Task goal
Go through the data and copy each line where the string "coordination" appears.

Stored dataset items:
***

| Crystal | Space group | System | Method | Remark | Result |
|---|---|---|---|---|---|
| rhombohedral CdHgZn₂S₄ | R3m | -4.5% strain applied along the [112̄0] axis | HSE06 hybrid DFT | - | a-axis lattice constant 4.008 Å; c 39.89 Å; volumetric mass density 5.314 g/cm³; average nearest-neighbour interatomic distance 2.402 Å; shortest Hg–X distance (X in the first shell) 2.496 Å; longest center-to-vertex distance in the Hg coordination polyhedron 2.528 Å |
| monoclinic CdIn₂GeSbAs₃ | Cm | - | HSE06 hybrid DFT | - | computed minimum vertical band gap 0.282 eV |
| trigonal Mn₂NiPt₉ | P3̄m1 | - | DFT (PBEsol) | - | frequency of the lowest Γ-point optical mode (negative values denote imaginary frequencies) 74.08 cm⁻¹ |
| trigonal Zr₂Cu₄ZnAl | P3̄m1 | - | r2SCAN meta-GGA | - | volume per atom 15 Å³ per atom |
| cubic ordered Ge₀.₁₂₅Si₀.₈₇₅ | P4̄3m | +2.4% strain applied along the [111] axis | r2SCAN meta-GGA | - | a-axis lattice constant 5.495 Å; volumetric mass density 2.695 g/cm³; average nearest-neighbour interatomic distance 2.368 Å; shortest Si–X distance (X in the first shell) 2.363 Å; longest center-to-vertex distance in the Si coordination polyhedron 2.426 Å; strain averaged over the two transverse directions -0.372 % |
| HfZr3Cl8 | R3m | - | BEEF-vdW | - | conduction-band effective mass 0.82 m0 |
| Ca3La4O9 | R32 | - | MACE-MPA-0 (machine-learned potential) | - | heat of formation -3.2 eV per atom |
| tetragonal RhPdCu₆ | P4/mmm | in the unit cell of RhNiCu₆ | r2SCAN meta-GGA | - | e-ph resistivity at room temperature (I ∥ ab) 6.368 μΩ·cm; c-axis resistivity due to electron-phonon scattering at room temperature 5.750 μΩ·cm; e-ph coupling constant 0.199; electron MFP at room temperature 17.02 nm |
| tetragonal Sr₂Ir₂InSi | P4mm | - | PET-OMat-S (machine-learned potential) | - | volume per atom 25 Å³ per atom |
| rhombohedral GaAl₃BSb₅ | R3m | - | r2SCAN+SOC | doubtful: it includes the strain energy of another functional's geometry | heat of formation 0.0 eV per atom |
| CrB-type tantalum monoboride | - | - | HSEsol | - | frequency of the lowest Γ-point optical mode (negative values denote imaginary frequencies) 169.1 cm⁻¹ |
| Sn2Si2CGe3 | Amm2 | -4.5% uniaxial strain along [001] | HSE06 hybrid DFT | doubtful: the k-mesh, or the interpolation on it, may be too coarse | DOS within ~0.2 eV of E_F 0.094 states/eV per atom |
| Cu2AlBSe4 | I-4 | - | SevenNet-l3i5+D3(BJ) (machine-learned potential) | - | heat of formation -0.3 eV per atom |
| tetragonal Pd₂CuSn | I4/mmm | (010)-plane biaxial strain: -3% | TM | doubtful | elastic strain energy 14.86 meV per atom |
| orthorhombic CsAuZnTe₂ | Cmme | - | HSE06 hybrid DFT | - | volumetric mass density 6.008 g/cm³; average nearest-neighbour interatomic distance 2.903 Å; a-axis lattice constant 6.786 Å; lattice constant b 14.71 Å; c 7.201 Å; average distance between Te and its 3 nearest neighbours 2.665 Å |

***

Answer space
| rhombohedral CdHgZn₂S₄ | R3m | -4.5% strain applied along the [112̄0] axis | HSE06 hybrid DFT | - | a-axis lattice constant 4.008 Å; c 39.89 Å; volumetric mass density 5.314 g/cm³; average nearest-neighbour interatomic distance 2.402 Å; shortest Hg–X distance (X in the first shell) 2.496 Å; longest center-to-vertex distance in the Hg coordination polyhedron 2.528 Å |
| cubic ordered Ge₀.₁₂₅Si₀.₈₇₅ | P4̄3m | +2.4% strain applied along the [111] axis | r2SCAN meta-GGA | - | a-axis lattice constant 5.495 Å; volumetric mass density 2.695 g/cm³; average nearest-neighbour interatomic distance 2.368 Å; shortest Si–X distance (X in the first shell) 2.363 Å; longest center-to-vertex distance in the Si coordination polyhedron 2.426 Å; strain averaged over the two transverse directions -0.372 % |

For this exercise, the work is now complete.